**Assignment:**
Keeping each line exactly as it is, output all of the records.

**Records provided:**
Calculated properties

[r²SCAN] Σ67 (337)[1-10] symmetric tilt grain boundary in diamond-cubic Ge (remark: a lower structure may exist; may depend on the cell's size): shortest Ge-Ge distance = 2.40 Å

formula & symmetry & system & functional & remark & result \\
\hline
dysprosium nickel silicide DyNi2Si2 & I4/mmm & - & hybrid DFT (HSE06) & - & density of states within about 0.2 eV of the Fermi energy 0.421 states/eV per atom; spin polarisation in the vicinity of the Fermi level -8.63 %; largest atomic spin magnetic moment 5.060 μ_B \\
Al$_4$SnSiTe$_2$ & I-4 & - & hybrid DFT (HSE06) & - & theoretical density 3.752 g/cm3; mean nearest-neighbour distance 2.543 angstrom; unit cell dimension a 6.077 angstrom; c lattice constant 12.22 angstrom; average bond length from Si to its 4 closest atoms 2.443 angstrom; average bond length from Sn to its 4 closest atoms 2.622 angstrom \\
cadmium mercury zinc sulfide CdHg$_3$Zn$_4$S$_8$ & P3m1 & neutral v$_{\mathrm{Zn}}$ center (site 4 of 4), 48-atom supercell, referenced to the pure elements & DFT (r2SCAN) & - & formation energy E$_f$ 4.15 eV \\
CdIn4Sb4S & R3m & (11-20) surface, 4.5 Å film & hybrid DFT (HSE06) & - & calculated direct band gap 1.996 eV \\
RhNiCuZn intermetallic & F-43m & Mn$_{\mathrm{Cu}}$ center, on 1 of 8 sublattice sites & DFT-PBEsol & - & density of states within about 0.4 eV of the Fermi energy 1.134 states/eV per atom; spin polarisation in the vicinity of the Fermi level 1.26 %; total magnetic moment per cell 4.247 μ_B; largest atomic spin magnetic moment 2.919 μ_B \\
PtAl$_3$ intermetallic & Pnma & (100)-oriented surface, 13.7 Å slab & HSE12s & - & density of states within about 0.2 eV of the Fermi energy 0.295 states/eV per atom \\
V$_4$AuSiC$_2$ & P-6m2 & (11-20)-oriented surface, 7.3 Å slab & rMS-RPBEl & doubtful: it includes the strain energy of another functional's geometry & E$_{surf}$ 2.61 J m⁻² \\
lutetium tantalum oxide LuTaO$_4$ & C2/m & N$_{\mathrm{O}}$ center (next to 1 Lu and 2 Ta), on 1 of 24 sublattice sites & DFT (r2SCAN) & - & substitutional energy 5.51 eV \\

**Exercise solution:**
Calculated properties

[r²SCAN] Σ67 (337)[1-10] symmetric tilt grain boundary in diamond-cubic Ge (remark: a lower structure may exist; may depend on the cell's size): shortest Ge-Ge distance = 2.40 Å

formula & symmetry & system & functional & remark & result \\
\hline
dysprosium nickel silicide DyNi2Si2 & I4/mmm & - & hybrid DFT (HSE06) & - & density of states within about 0.2 eV of the Fermi energy 0.421 states/eV per atom; spin polarisation in the vicinity of the Fermi level -8.63 %; largest atomic spin magnetic moment 5.060 μ_B \\
Al$_4$SnSiTe$_2$ & I-4 & - & hybrid DFT (HSE06) & - & theoretical density 3.752 g/cm3; mean nearest-neighbour distance 2.543 angstrom; unit cell dimension a 6.077 angstrom; c lattice constant 12.22 angstrom; average bond length from Si to its 4 closest atoms 2.443 angstrom; average bond length from Sn to its 4 closest atoms 2.622 angstrom \\
cadmium mercury zinc sulfide CdHg$_3$Zn$_4$S$_8$ & P3m1 & neutral v$_{\mathrm{Zn}}$ center (site 4 of 4), 48-atom supercell, referenced to the pure elements & DFT (r2SCAN) & - & formation energy E$_f$ 4.15 eV \\
CdIn4Sb4S & R3m & (11-20) surface, 4.5 Å film & hybrid DFT (HSE06) & - & calculated direct band gap 1.996 eV \\
RhNiCuZn intermetallic & F-43m & Mn$_{\mathrm{Cu}}$ center, on 1 of 8 sublattice sites & DFT-PBEsol & - & density of states within about 0.4 eV of the Fermi energy 1.134 states/eV per atom; spin polarisation in the vicinity of the Fermi level 1.26 %; total magnetic moment per cell 4.247 μ_B; largest atomic spin magnetic moment 2.919 μ_B \\
PtAl$_3$ intermetallic & Pnma & (100)-oriented surface, 13.7 Å slab & HSE12s & - & density of states within about 0.2 eV of the Fermi energy 0.295 states/eV per atom \\
V$_4$AuSiC$_2$ & P-6m2 & (11-20)-oriented surface, 7.3 Å slab & rMS-RPBEl & doubtful: it includes the strain energy of another functional's geometry & E$_{surf}$ 2.61 J m⁻² \\
lutetium tantalum oxide LuTaO$_4$ & C2/m & N$_{\mathrm{O}}$ center (next to 1 Lu and 2 Ta), on 1 of 24 sublattice sites & DFT (r2SCAN) & - & substitutional energy 5.51 eV \\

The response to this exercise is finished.